WHAT THIS TASK INVOLVES:
Check each line of the listing for the string "potential". Copy those where it appears.

=== Begin Enclosure ===

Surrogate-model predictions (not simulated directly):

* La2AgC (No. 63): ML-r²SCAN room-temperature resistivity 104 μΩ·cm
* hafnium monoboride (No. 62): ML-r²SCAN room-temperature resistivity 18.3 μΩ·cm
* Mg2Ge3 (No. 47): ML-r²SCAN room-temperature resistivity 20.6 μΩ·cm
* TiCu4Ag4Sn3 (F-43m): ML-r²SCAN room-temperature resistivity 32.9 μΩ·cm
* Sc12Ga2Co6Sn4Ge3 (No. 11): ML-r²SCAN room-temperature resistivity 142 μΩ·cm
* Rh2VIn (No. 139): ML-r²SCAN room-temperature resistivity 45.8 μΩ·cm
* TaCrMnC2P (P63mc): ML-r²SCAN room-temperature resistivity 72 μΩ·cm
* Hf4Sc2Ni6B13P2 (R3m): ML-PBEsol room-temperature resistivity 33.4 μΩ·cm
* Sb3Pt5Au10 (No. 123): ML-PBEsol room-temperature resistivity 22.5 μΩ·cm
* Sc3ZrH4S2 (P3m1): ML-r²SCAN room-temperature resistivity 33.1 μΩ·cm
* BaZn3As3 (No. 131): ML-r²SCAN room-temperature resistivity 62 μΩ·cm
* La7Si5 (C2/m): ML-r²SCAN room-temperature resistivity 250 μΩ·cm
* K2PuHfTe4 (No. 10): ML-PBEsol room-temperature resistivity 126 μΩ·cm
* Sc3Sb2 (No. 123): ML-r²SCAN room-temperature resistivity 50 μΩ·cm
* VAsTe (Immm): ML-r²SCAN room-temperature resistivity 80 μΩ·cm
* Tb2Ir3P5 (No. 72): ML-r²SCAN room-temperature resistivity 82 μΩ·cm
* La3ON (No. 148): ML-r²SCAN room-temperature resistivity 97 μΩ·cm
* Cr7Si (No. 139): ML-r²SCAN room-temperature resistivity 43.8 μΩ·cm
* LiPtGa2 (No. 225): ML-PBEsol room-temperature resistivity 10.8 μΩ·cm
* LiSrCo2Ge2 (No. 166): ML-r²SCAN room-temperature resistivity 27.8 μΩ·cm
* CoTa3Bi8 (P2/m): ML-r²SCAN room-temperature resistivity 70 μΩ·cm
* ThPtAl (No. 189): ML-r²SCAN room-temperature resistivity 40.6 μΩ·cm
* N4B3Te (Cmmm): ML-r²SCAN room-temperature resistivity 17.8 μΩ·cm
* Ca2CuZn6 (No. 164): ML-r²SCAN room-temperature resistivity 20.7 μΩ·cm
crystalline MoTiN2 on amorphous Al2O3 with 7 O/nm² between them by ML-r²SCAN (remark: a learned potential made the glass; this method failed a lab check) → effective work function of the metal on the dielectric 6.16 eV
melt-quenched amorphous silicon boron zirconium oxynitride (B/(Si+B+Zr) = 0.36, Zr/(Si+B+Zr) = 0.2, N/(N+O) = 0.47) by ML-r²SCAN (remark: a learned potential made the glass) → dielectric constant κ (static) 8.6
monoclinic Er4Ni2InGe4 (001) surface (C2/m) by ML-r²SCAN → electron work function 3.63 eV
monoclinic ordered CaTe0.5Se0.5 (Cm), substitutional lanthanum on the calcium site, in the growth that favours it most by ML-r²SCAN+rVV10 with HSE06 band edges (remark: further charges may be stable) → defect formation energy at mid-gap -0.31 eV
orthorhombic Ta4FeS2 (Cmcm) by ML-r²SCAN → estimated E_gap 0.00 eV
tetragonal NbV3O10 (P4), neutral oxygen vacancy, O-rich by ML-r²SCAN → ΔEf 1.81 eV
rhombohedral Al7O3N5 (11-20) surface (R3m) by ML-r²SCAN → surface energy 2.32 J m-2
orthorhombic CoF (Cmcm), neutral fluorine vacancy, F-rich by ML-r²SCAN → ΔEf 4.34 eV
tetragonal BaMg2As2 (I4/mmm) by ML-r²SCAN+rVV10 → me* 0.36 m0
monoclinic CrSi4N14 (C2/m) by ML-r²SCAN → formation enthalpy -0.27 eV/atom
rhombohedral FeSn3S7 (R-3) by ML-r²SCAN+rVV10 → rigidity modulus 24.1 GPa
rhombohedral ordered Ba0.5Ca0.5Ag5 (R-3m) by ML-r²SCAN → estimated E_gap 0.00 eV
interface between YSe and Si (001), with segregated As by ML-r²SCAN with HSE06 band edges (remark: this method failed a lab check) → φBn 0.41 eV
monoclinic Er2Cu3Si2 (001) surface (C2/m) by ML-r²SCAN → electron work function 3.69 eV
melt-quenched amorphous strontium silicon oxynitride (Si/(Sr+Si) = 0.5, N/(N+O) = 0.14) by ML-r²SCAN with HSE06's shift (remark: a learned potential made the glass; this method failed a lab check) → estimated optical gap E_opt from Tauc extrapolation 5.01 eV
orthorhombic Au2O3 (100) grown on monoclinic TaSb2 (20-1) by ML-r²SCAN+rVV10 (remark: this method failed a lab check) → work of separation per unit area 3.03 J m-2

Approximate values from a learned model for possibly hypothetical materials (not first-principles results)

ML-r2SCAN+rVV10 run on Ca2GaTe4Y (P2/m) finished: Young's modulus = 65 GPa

=== End Enclosure ===

ANSWER FOR THE TASK:
crystalline MoTiN2 on amorphous Al2O3 with 7 O/nm² between them by ML-r²SCAN (remark: a learned potential made the glass; this method failed a lab check) → effective work function of the metal on the dielectric 6.16 eV
melt-quenched amorphous silicon boron zirconium oxynitride (B/(Si+B+Zr) = 0.36, Zr/(Si+B+Zr) = 0.2, N/(N+O) = 0.47) by ML-r²SCAN (remark: a learned potential made the glass) → dielectric constant κ (static) 8.6
melt-quenched amorphous strontium silicon oxynitride (Si/(Sr+Si) = 0.5, N/(N+O) = 0.14) by ML-r²SCAN with HSE06's shift (remark: a learned potential made the glass; this method failed a lab check) → estimated optical gap E_opt from Tauc extrapolation 5.01 eV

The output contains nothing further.